▶ [Work to complete] Below are lines of data, and only some are wanted. Please repeat exactly those from the line that has "orthorhombic SiTe (silicon" through the line that has "orthorhombic RuCuF₅ in".

(Collected data)
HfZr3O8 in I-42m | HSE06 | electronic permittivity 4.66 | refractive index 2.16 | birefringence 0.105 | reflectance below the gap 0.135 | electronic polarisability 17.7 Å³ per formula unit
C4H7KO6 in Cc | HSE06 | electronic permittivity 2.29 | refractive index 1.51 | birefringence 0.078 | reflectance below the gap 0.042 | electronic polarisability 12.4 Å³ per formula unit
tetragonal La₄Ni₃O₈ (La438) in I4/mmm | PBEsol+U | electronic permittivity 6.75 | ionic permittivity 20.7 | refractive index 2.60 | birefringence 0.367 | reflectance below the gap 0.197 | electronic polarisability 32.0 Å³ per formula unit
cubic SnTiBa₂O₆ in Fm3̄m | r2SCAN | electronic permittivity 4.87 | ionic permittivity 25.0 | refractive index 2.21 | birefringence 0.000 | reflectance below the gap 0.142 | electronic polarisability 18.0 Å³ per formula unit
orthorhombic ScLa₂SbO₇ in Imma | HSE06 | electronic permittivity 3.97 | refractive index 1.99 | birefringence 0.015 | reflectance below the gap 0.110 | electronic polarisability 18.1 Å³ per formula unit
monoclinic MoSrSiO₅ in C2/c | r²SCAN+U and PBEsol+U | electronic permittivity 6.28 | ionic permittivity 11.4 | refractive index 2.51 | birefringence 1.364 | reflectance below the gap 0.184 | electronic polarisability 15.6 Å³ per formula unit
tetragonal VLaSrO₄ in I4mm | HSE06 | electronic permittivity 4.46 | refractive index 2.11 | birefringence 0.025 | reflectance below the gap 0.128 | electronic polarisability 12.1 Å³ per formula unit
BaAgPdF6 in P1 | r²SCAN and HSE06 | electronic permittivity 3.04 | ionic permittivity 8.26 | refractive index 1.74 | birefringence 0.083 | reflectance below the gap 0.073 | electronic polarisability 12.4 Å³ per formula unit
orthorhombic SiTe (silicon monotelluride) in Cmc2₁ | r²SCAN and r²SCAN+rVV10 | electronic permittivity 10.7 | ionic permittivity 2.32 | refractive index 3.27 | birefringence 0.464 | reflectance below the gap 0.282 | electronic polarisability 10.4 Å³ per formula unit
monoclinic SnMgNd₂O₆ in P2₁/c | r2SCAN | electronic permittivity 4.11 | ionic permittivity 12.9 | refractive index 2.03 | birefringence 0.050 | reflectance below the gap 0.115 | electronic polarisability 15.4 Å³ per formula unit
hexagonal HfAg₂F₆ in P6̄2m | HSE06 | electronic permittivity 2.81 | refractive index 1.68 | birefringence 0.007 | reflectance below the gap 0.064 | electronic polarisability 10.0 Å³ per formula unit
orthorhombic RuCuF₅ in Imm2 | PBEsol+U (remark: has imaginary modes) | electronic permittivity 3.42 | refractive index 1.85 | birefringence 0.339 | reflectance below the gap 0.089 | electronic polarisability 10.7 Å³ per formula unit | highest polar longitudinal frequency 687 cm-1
* * *
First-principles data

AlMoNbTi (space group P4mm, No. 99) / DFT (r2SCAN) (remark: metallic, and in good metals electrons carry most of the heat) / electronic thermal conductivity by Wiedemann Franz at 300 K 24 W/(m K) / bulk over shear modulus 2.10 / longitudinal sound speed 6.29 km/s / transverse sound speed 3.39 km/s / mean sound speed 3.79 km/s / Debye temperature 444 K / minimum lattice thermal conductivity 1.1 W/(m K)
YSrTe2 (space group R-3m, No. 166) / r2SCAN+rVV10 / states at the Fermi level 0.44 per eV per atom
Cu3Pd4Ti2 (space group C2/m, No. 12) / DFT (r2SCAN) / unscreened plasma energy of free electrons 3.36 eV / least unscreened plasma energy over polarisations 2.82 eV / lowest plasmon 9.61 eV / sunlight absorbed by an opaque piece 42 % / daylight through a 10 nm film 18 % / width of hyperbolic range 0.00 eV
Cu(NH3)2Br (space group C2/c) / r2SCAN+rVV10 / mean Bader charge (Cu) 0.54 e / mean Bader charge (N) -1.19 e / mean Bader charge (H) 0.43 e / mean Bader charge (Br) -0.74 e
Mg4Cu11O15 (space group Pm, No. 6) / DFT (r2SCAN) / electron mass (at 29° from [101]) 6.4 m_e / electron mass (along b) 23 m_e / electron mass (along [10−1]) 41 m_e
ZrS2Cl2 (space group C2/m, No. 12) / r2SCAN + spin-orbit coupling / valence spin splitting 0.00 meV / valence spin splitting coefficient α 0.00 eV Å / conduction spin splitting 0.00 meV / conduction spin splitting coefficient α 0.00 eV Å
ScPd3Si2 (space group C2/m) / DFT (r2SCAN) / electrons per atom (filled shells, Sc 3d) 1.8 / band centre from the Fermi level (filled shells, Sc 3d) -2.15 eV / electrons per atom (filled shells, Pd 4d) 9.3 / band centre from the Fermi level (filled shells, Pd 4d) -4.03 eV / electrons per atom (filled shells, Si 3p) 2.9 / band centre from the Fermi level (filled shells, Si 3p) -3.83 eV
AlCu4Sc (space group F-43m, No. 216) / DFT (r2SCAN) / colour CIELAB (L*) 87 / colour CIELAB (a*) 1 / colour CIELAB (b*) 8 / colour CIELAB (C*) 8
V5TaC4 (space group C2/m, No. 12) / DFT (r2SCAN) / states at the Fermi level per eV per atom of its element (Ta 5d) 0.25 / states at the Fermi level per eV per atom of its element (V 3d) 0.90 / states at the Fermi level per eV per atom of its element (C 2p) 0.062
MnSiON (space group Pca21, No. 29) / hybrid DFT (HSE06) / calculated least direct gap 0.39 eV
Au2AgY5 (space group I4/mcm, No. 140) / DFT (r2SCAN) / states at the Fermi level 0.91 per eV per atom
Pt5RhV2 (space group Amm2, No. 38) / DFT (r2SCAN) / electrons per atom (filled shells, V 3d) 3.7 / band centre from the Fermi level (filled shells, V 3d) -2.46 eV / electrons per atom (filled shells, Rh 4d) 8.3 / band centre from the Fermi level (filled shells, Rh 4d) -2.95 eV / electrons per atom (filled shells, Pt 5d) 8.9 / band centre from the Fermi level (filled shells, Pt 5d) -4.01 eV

▶ [Expected answer]
orthorhombic SiTe (silicon monotelluride) in Cmc2₁ | r²SCAN and r²SCAN+rVV10 | electronic permittivity 10.7 | ionic permittivity 2.32 | refractive index 3.27 | birefringence 0.464 | reflectance below the gap 0.282 | electronic polarisability 10.4 Å³ per formula unit
monoclinic SnMgNd₂O₆ in P2₁/c | r2SCAN | electronic permittivity 4.11 | ionic permittivity 12.9 | refractive index 2.03 | birefringence 0.050 | reflectance below the gap 0.115 | electronic polarisability 15.4 Å³ per formula unit
hexagonal HfAg₂F₆ in P6̄2m | HSE06 | electronic permittivity 2.81 | refractive index 1.68 | birefringence 0.007 | reflectance below the gap 0.064 | electronic polarisability 10.0 Å³ per formula unit
orthorhombic RuCuF₅ in Imm2 | PBEsol+U (remark: has imaginary modes) | electronic permittivity 3.42 | refractive index 1.85 | birefringence 0.339 | reflectance below the gap 0.089 | electronic polarisability 10.7 Å³ per formula unit | highest polar longitudinal frequency 687 cm-1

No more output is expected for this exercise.